WHAT THE TASK REQUIRES: Range to reproduce from the entries below: the line with "defect formation enthalpy ΔHf: 1.65 eV", the line with "defect formation enthalpy ΔHf: 1.14 eV", and every line in between. Give them exactly and give nothing else.

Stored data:
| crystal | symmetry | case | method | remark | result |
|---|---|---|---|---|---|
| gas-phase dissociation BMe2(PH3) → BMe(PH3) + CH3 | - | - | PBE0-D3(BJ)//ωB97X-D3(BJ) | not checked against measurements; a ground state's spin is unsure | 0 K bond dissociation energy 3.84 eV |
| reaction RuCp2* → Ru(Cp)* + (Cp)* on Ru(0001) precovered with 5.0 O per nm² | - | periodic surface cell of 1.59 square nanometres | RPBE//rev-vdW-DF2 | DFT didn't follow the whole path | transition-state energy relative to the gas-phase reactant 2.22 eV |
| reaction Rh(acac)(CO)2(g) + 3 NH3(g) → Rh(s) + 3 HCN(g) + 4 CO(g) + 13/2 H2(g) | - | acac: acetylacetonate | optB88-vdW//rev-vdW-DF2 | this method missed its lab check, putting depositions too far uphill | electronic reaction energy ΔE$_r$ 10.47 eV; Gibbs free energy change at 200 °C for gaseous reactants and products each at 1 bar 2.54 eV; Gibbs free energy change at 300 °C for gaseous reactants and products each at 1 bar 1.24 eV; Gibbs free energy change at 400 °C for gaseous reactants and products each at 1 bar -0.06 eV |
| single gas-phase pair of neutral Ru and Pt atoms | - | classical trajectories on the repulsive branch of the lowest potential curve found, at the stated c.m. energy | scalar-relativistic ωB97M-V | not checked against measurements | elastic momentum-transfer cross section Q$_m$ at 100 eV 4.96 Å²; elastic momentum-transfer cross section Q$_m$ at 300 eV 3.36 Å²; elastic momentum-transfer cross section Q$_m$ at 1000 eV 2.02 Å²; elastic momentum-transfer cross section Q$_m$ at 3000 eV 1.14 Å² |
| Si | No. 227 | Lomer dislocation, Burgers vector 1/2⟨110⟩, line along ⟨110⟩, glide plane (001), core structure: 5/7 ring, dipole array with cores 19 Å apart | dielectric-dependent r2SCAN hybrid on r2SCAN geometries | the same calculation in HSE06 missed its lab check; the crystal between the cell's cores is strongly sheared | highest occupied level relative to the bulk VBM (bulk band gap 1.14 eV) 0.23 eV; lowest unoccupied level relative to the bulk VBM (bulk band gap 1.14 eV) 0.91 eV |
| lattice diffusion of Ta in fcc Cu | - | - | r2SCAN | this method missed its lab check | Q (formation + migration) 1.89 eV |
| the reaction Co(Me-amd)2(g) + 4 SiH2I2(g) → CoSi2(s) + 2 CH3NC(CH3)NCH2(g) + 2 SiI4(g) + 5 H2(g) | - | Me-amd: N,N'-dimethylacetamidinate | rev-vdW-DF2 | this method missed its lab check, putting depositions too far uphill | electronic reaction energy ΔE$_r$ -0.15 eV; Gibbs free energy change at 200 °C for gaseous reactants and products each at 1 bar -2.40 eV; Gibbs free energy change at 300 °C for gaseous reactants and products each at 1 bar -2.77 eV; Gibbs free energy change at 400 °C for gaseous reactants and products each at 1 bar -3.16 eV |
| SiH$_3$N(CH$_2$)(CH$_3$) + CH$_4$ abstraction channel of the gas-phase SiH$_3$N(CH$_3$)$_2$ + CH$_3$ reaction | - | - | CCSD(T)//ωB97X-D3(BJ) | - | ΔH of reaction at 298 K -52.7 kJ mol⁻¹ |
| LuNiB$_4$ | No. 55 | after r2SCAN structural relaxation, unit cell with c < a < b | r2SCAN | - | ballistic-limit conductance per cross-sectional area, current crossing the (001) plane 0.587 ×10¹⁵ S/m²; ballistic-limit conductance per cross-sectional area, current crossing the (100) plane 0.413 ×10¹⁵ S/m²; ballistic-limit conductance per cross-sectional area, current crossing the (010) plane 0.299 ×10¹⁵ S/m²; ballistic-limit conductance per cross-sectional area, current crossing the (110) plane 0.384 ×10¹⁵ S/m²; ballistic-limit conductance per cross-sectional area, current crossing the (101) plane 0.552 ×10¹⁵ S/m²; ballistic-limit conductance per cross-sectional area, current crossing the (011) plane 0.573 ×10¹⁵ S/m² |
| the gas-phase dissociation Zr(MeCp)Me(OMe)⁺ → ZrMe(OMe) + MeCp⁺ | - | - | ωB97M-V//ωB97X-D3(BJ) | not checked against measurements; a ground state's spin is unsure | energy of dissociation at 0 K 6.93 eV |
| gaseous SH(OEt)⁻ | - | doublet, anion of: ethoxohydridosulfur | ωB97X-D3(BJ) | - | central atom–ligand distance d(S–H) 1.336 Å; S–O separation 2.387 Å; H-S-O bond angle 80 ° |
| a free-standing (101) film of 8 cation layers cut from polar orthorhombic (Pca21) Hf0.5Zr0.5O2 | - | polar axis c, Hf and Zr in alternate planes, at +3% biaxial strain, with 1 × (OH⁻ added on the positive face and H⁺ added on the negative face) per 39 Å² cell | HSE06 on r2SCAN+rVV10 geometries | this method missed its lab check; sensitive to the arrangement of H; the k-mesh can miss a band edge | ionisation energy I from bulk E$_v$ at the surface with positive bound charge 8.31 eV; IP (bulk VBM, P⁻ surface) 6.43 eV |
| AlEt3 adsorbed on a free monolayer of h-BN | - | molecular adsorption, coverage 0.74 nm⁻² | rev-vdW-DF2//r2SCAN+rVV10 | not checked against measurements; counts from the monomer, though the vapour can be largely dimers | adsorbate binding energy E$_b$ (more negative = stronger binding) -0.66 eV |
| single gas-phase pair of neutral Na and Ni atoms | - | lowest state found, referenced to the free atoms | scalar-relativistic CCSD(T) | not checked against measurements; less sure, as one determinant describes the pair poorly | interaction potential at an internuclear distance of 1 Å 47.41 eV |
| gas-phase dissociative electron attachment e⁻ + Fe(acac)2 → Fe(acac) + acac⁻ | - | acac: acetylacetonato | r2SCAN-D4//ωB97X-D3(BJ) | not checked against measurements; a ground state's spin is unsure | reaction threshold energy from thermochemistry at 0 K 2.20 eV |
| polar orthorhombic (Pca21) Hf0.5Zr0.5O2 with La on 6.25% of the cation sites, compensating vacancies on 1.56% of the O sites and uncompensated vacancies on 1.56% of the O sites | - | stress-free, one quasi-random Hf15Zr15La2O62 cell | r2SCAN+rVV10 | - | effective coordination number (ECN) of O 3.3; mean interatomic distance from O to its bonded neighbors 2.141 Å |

...

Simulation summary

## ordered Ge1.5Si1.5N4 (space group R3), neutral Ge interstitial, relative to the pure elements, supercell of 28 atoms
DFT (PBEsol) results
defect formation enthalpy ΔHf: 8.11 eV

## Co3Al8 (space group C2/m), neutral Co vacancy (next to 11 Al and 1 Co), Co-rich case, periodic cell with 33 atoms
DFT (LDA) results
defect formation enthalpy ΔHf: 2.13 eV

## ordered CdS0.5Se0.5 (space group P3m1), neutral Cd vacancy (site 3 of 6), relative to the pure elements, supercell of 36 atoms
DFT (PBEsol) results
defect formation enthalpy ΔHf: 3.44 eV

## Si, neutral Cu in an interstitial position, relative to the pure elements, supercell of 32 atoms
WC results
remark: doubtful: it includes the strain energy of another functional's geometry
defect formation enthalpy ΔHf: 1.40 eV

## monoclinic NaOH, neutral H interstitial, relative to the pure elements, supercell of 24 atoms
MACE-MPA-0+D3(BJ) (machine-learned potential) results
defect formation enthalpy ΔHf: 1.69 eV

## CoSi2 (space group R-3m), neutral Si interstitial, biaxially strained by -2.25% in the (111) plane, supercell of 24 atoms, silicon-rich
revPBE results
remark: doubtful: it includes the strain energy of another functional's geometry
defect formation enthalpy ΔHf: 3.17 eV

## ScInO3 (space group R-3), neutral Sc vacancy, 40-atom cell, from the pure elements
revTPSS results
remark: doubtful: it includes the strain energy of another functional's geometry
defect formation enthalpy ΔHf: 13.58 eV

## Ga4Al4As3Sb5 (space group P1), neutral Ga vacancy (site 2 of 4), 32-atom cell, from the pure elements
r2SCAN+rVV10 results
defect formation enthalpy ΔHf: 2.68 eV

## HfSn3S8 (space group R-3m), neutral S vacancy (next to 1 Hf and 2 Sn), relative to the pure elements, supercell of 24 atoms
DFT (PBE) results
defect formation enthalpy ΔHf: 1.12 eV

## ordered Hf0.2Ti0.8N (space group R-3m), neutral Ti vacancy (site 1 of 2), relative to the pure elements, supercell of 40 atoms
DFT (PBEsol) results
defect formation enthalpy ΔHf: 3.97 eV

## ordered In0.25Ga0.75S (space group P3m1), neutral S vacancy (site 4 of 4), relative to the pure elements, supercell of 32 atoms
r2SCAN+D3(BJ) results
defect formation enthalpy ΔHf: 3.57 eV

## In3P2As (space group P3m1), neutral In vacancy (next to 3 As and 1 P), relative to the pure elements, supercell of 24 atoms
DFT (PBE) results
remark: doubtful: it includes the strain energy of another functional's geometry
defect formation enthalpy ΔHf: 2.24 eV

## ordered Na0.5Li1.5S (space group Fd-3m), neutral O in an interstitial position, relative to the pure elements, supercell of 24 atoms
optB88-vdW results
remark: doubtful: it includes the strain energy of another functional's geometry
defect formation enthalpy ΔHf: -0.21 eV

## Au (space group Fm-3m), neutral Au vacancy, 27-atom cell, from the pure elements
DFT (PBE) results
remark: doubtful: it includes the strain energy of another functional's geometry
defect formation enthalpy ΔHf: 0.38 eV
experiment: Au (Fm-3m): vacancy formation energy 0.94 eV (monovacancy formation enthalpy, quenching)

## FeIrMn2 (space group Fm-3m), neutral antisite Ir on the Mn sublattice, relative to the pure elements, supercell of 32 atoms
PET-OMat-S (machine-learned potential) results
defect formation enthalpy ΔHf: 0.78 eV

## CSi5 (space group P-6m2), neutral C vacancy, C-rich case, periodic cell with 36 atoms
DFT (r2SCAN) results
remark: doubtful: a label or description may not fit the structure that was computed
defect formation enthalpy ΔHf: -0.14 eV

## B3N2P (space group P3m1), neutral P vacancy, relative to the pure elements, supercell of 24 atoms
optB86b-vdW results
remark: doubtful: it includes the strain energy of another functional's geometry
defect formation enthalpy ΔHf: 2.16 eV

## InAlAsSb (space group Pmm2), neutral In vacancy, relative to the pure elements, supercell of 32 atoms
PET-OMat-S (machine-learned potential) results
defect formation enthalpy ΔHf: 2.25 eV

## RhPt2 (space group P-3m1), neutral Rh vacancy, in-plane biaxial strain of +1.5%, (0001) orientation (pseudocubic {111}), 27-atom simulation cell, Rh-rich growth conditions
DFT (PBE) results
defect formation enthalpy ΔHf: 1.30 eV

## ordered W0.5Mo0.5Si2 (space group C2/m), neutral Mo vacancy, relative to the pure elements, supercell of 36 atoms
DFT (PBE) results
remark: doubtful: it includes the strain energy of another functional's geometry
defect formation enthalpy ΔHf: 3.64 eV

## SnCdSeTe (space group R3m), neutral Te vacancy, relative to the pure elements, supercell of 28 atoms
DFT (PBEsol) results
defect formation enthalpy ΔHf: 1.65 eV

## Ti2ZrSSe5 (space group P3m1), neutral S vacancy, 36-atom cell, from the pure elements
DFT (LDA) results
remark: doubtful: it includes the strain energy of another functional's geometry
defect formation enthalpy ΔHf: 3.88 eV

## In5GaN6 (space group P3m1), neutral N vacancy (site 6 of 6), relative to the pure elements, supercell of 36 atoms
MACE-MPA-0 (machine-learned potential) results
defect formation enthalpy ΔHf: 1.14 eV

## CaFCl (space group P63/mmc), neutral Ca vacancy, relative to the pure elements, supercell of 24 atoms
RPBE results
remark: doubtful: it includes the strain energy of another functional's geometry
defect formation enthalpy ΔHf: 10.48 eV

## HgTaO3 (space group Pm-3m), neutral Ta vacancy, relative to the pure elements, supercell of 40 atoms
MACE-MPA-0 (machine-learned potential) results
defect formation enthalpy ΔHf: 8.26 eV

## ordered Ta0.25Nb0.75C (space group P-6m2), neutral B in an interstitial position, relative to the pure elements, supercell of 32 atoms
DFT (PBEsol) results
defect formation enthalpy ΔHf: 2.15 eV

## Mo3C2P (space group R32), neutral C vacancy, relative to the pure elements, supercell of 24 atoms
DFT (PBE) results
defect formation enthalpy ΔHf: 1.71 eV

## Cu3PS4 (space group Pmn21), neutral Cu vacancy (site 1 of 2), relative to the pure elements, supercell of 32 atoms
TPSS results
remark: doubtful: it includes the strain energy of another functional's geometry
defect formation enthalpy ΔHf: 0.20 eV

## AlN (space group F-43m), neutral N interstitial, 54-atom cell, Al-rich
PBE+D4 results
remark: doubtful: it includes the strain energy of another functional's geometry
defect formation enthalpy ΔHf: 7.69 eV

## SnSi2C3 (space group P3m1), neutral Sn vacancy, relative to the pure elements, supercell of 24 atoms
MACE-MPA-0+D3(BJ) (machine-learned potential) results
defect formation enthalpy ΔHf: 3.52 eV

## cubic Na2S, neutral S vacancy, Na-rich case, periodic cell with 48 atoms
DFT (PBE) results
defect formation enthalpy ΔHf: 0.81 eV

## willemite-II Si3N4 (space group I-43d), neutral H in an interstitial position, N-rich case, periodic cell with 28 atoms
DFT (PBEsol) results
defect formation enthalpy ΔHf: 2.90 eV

ANSWER TO THE EXERCISE:
defect formation enthalpy ΔHf: 1.65 eV

## Ti2ZrSSe5 (space group P3m1), neutral S vacancy, 36-atom cell, from the pure elements
DFT (LDA) results
remark: doubtful: it includes the strain energy of another functional's geometry
defect formation enthalpy ΔHf: 3.88 eV

## In5GaN6 (space group P3m1), neutral N vacancy (site 6 of 6), relative to the pure elements, supercell of 36 atoms
MACE-MPA-0 (machine-learned potential) results
defect formation enthalpy ΔHf: 1.14 eV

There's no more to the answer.